About this task: In the records below, find each line containing the word "potential" and copy it.

--- Exercise data ---

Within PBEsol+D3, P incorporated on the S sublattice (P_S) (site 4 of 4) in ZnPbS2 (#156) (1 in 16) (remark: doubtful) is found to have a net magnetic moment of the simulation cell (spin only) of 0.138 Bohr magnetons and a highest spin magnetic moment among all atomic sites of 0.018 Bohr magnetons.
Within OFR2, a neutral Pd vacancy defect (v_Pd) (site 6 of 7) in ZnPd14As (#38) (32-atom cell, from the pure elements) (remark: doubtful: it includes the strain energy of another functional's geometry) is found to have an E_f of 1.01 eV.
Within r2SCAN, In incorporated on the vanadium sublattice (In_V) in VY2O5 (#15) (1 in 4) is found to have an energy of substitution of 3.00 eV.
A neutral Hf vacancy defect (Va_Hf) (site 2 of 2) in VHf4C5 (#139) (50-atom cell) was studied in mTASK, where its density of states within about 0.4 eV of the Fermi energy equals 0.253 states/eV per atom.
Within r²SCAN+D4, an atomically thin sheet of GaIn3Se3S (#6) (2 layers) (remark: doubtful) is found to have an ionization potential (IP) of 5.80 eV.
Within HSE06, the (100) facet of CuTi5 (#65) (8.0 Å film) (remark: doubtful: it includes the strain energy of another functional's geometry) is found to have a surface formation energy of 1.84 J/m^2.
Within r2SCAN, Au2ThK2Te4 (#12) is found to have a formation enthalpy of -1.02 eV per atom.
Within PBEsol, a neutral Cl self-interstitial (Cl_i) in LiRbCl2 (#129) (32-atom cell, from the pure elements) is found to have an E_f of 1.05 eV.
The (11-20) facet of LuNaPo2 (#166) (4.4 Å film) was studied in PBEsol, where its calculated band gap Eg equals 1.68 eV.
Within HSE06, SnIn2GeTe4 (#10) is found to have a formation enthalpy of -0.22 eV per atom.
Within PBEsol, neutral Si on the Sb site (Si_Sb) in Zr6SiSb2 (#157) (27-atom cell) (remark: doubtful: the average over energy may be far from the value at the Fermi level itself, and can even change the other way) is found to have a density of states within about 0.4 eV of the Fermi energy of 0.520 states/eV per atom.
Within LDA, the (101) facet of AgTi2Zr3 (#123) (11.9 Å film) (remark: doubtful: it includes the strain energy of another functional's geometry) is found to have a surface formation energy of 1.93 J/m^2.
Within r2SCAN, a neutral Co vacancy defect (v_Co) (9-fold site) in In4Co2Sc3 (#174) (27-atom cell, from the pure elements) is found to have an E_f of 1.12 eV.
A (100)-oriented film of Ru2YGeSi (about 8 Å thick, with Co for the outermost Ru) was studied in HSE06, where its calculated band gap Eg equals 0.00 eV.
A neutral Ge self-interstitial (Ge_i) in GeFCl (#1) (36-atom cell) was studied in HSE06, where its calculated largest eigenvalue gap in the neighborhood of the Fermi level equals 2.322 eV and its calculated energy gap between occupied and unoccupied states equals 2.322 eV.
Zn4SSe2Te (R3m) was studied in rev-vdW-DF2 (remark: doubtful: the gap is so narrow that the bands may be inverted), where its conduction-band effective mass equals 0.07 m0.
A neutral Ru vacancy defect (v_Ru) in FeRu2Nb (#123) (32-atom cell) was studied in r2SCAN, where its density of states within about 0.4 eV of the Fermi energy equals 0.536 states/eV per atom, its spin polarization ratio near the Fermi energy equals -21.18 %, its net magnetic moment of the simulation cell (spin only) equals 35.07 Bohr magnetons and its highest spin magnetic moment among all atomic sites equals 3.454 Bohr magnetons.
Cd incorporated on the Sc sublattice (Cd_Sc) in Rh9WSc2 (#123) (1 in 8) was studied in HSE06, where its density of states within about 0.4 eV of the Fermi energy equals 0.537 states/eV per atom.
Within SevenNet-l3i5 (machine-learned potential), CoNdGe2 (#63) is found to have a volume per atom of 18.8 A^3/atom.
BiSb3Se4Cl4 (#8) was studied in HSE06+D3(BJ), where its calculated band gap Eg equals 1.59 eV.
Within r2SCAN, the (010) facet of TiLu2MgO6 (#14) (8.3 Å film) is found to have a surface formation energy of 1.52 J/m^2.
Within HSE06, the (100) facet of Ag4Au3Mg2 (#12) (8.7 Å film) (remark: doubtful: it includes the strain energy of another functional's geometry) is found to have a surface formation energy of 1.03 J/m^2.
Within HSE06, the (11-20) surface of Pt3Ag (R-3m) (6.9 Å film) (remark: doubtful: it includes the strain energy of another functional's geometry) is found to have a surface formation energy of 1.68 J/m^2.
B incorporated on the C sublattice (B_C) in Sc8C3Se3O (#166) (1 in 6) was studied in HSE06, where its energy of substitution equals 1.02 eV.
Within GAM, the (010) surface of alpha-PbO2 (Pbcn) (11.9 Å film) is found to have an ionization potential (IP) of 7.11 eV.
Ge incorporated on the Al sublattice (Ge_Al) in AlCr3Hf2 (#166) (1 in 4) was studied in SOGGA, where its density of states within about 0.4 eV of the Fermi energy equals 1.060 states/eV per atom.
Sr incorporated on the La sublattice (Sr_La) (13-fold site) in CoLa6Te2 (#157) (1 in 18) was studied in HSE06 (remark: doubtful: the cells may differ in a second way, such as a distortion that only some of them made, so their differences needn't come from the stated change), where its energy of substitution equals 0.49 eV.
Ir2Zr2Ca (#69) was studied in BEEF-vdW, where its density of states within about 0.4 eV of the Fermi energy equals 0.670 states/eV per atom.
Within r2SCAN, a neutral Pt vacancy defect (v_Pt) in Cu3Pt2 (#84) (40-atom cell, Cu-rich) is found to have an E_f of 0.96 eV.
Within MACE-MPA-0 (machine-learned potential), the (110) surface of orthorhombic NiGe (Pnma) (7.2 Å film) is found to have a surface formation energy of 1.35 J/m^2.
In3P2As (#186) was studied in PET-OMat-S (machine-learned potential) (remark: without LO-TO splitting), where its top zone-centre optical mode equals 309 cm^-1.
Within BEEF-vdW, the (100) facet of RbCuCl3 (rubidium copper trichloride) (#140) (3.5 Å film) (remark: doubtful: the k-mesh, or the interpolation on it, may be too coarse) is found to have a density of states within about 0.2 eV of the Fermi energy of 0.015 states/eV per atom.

---

Reply:
Within r²SCAN+D4, an atomically thin sheet of GaIn3Se3S (#6) (2 layers) (remark: doubtful) is found to have an ionization potential (IP) of 5.80 eV.
Within SevenNet-l3i5 (machine-learned potential), CoNdGe2 (#63) is found to have a volume per atom of 18.8 A^3/atom.
Within GAM, the (010) surface of alpha-PbO2 (Pbcn) (11.9 Å film) is found to have an ionization potential (IP) of 7.11 eV.
Within MACE-MPA-0 (machine-learned potential), the (110) surface of orthorhombic NiGe (Pnma) (7.2 Å film) is found to have a surface formation energy of 1.35 J/m^2.
In3P2As (#186) was studied in PET-OMat-S (machine-learned potential) (remark: without LO-TO splitting), where its top zone-centre optical mode equals 309 cm^-1.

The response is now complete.